▶ _Problem details_:
Retype each entry below precisely as it reads.

Data: Begin

Ga -0.02 -0.035 -4.756
Ca -1.712 -6.738 -4.566
Ca -3.337 -0.79 -4.587
Ga -2.531 -3.819 -3.277
Ga -4.339 -5.696 -2.986
Ga -0.819 -1.883 -2.939
Ga -3.314 -1.93 -1.533
Ga -1.753 -5.695 -1.443
Ca -4.245 -4.613 -0.041
Ca -0.886 -3.023 -0.046
Ca -3.319 -0.75 1.478
Ca -1.778 -6.967 1.569
Ga -2.558 -3.78 2.77
Ga -4.332 -5.634 3.023
Ga -0.788 -1.884 3.004
Ga -1.784 -5.618 4.587
Ga -3.264 -1.883 4.552
Ca -4.248 -4.525 5.974
Ca -0.807 -2.967 6.001
Ca -1.69 -6.702 7.492
Ca -3.317 -0.768 7.502
Ga -2.516 -3.744 8.778
Ga -4.289 -5.651 9.068
Ga -1.75 -5.615 10.579
Ga -3.288 -1.875 10.583
Ca -4.23 -4.544 12.003
Ga -5.037 -7.509 13.281
Ca -1.702 -6.732 13.504
Ca -3.337 -0.759 13.515
Ga -2.518 -3.747 14.749
Ga -4.277 -5.637 15.087
Ga -1.764 -5.611 16.564
Ga -3.235 -1.878 16.554
Ca -4.24 -4.503 18.022
Ga -5.007 -7.488 19.172
Ca -1.763 -6.718 19.517
Ga -2.498 -3.681 20.792
Ga -4.346 -5.674 21.077
Ga -1.88 -5.525 22.582
Ca -4.342 -4.619 24.072
Ga -4.954 -7.435 25.475
Ca -1.693 -6.7 25.525
Ga -4.204 -5.578 27.203
Ca -4.209 -4.486 30.104
Ga -5.029 -7.483 31.33
Ga -4.273 -5.62 33.147

One interstitial H atom (Ca28Ga42H), relaxed in r2SCAN with the lattice free:
71
Lattice="0.0251 7.5346 21.0192 5.0131 0.0023 -21.0139 -0.0551 0.0079 -42.0412" pbc="T T T"
Ca 3.255 0.779 -52.576
Ga 3.207 1.899 -49.511
Ca 3.245 0.782 -46.589
Ga 4.904 0.028 -43.758
Ga 3.08 1.918 -43.568
Ca 4.182 4.464 -42.061
H 4.828 2.422 -40.977
Ga 4.983 7.541 -40.762
Ca 3.262 0.805 -40.595
Ga 2.459 3.757 -39.265
Ga 0.711 1.851 -38.974
Ga 4.26 5.646 -38.984
Ga 3.238 1.882 -37.484
Ca 0.761 2.965 -36.061
Ca 4.175 4.547 -36.05
Ga 4.987 7.523 -34.785
Ca 3.283 0.769 -34.553
Ga 2.47 3.758 -33.29
Ga 0.71 1.859 -32.99
Ga 4.235 5.656 -32.98
Ga 3.213 1.889 -31.488
Ga 1.712 5.625 -31.489
Ca 0.766 2.974 -30.054
Ca 4.181 4.542 -30.048
Ga 4.988 7.527 -28.797
Ca 1.661 6.743 -28.553
Ca 3.283 0.779 -28.545
Ga 2.484 3.737 -27.262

Data: End

▶ _Task result_:
Ga -0.02 -0.035 -4.756
Ca -1.712 -6.738 -4.566
Ca -3.337 -0.79 -4.587
Ga -2.531 -3.819 -3.277
Ga -4.339 -5.696 -2.986
Ga -0.819 -1.883 -2.939
Ga -3.314 -1.93 -1.533
Ga -1.753 -5.695 -1.443
Ca -4.245 -4.613 -0.041
Ca -0.886 -3.023 -0.046
Ca -3.319 -0.75 1.478
Ca -1.778 -6.967 1.569
Ga -2.558 -3.78 2.77
Ga -4.332 -5.634 3.023
Ga -0.788 -1.884 3.004
Ga -1.784 -5.618 4.587
Ga -3.264 -1.883 4.552
Ca -4.248 -4.525 5.974
Ca -0.807 -2.967 6.001
Ca -1.69 -6.702 7.492
Ca -3.317 -0.768 7.502
Ga -2.516 -3.744 8.778
Ga -4.289 -5.651 9.068
Ga -1.75 -5.615 10.579
Ga -3.288 -1.875 10.583
Ca -4.23 -4.544 12.003
Ga -5.037 -7.509 13.281
Ca -1.702 -6.732 13.504
Ca -3.337 -0.759 13.515
Ga -2.518 -3.747 14.749
Ga -4.277 -5.637 15.087
Ga -1.764 -5.611 16.564
Ga -3.235 -1.878 16.554
Ca -4.24 -4.503 18.022
Ga -5.007 -7.488 19.172
Ca -1.763 -6.718 19.517
Ga -2.498 -3.681 20.792
Ga -4.346 -5.674 21.077
Ga -1.88 -5.525 22.582
Ca -4.342 -4.619 24.072
Ga -4.954 -7.435 25.475
Ca -1.693 -6.7 25.525
Ga -4.204 -5.578 27.203
Ca -4.209 -4.486 30.104
Ga -5.029 -7.483 31.33
Ga -4.273 -5.62 33.147

One interstitial H atom (Ca28Ga42H), relaxed in r2SCAN with the lattice free:
71
Lattice="0.0251 7.5346 21.0192 5.0131 0.0023 -21.0139 -0.0551 0.0079 -42.0412" pbc="T T T"
Ca 3.255 0.779 -52.576
Ga 3.207 1.899 -49.511
Ca 3.245 0.782 -46.589
Ga 4.904 0.028 -43.758
Ga 3.08 1.918 -43.568
Ca 4.182 4.464 -42.061
H 4.828 2.422 -40.977
Ga 4.983 7.541 -40.762
Ca 3.262 0.805 -40.595
Ga 2.459 3.757 -39.265
Ga 0.711 1.851 -38.974
Ga 4.26 5.646 -38.984
Ga 3.238 1.882 -37.484
Ca 0.761 2.965 -36.061
Ca 4.175 4.547 -36.05
Ga 4.987 7.523 -34.785
Ca 3.283 0.769 -34.553
Ga 2.47 3.758 -33.29
Ga 0.71 1.859 -32.99
Ga 4.235 5.656 -32.98
Ga 3.213 1.889 -31.488
Ga 1.712 5.625 -31.489
Ca 0.766 2.974 -30.054
Ca 4.181 4.542 -30.048
Ga 4.988 7.527 -28.797
Ca 1.661 6.743 -28.553
Ca 3.283 0.779 -28.545
Ga 2.484 3.737 -27.262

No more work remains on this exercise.